Instructions to follow: Check each line of the material below for the string "orthorhombic" and reply with how many have it, nothing more.

Data under study:

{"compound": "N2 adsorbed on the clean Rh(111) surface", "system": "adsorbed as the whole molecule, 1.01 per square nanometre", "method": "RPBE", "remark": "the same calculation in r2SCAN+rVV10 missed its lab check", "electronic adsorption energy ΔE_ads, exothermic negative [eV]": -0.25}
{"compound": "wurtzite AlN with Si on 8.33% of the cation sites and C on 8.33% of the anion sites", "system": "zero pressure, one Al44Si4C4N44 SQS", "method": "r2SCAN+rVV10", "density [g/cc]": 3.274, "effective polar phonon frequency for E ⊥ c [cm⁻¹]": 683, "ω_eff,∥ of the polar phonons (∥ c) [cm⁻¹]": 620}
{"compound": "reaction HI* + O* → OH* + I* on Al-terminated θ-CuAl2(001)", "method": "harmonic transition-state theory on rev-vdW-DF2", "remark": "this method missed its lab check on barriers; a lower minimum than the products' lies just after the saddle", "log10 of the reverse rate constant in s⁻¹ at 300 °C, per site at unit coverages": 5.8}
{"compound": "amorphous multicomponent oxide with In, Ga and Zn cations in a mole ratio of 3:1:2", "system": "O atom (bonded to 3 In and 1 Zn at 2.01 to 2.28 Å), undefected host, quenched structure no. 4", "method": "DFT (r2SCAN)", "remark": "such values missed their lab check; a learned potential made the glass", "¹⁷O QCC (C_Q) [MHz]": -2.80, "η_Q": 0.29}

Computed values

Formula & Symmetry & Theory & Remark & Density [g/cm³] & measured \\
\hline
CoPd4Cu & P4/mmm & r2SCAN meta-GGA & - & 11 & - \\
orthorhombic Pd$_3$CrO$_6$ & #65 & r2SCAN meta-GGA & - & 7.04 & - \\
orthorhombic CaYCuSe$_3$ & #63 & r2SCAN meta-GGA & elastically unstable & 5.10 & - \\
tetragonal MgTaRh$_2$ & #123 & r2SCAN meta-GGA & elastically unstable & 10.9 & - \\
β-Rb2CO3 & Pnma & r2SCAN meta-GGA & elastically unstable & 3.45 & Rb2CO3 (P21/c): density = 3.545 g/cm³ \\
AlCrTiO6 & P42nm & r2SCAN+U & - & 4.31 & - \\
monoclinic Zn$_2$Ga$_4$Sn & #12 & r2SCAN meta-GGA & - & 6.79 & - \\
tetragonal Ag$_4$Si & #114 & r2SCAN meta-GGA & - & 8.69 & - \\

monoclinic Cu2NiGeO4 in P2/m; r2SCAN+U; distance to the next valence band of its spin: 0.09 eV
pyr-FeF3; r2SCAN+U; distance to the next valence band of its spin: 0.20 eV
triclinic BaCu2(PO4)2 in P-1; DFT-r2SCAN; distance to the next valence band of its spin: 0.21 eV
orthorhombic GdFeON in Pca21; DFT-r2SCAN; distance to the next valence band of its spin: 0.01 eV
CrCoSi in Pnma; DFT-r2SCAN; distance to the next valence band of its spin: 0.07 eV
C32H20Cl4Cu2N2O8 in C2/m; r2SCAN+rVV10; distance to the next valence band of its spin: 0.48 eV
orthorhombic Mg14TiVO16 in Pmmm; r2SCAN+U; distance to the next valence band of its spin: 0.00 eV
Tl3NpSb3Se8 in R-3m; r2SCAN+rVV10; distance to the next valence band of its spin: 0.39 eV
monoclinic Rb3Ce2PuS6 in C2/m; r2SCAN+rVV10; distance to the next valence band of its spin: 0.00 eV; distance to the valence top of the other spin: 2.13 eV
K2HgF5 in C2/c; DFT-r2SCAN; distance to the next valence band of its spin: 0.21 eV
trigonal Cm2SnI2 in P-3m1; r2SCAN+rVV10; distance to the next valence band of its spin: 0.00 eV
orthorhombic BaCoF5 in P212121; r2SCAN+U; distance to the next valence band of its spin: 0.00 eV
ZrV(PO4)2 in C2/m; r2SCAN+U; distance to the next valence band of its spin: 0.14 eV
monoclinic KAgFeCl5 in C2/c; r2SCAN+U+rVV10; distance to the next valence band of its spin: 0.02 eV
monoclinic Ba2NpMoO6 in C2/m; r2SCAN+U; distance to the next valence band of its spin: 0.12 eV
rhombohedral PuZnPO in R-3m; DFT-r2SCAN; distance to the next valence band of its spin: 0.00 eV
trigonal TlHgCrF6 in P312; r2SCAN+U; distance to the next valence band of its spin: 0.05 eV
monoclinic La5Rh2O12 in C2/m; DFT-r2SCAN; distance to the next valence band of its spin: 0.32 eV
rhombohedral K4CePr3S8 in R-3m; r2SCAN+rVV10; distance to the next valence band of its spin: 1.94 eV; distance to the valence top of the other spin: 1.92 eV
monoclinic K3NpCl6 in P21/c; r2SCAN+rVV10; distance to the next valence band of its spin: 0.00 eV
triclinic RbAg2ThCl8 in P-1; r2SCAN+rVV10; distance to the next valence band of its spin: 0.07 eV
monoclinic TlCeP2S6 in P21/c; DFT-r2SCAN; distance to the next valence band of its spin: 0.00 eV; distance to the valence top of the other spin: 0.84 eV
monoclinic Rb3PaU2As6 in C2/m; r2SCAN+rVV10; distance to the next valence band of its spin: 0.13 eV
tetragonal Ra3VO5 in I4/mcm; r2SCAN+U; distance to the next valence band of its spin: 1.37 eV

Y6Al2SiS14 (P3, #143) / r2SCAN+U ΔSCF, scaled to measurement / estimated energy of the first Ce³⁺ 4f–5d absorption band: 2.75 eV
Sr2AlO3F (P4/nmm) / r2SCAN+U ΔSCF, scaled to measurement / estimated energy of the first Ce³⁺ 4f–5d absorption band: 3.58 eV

Written reply: 5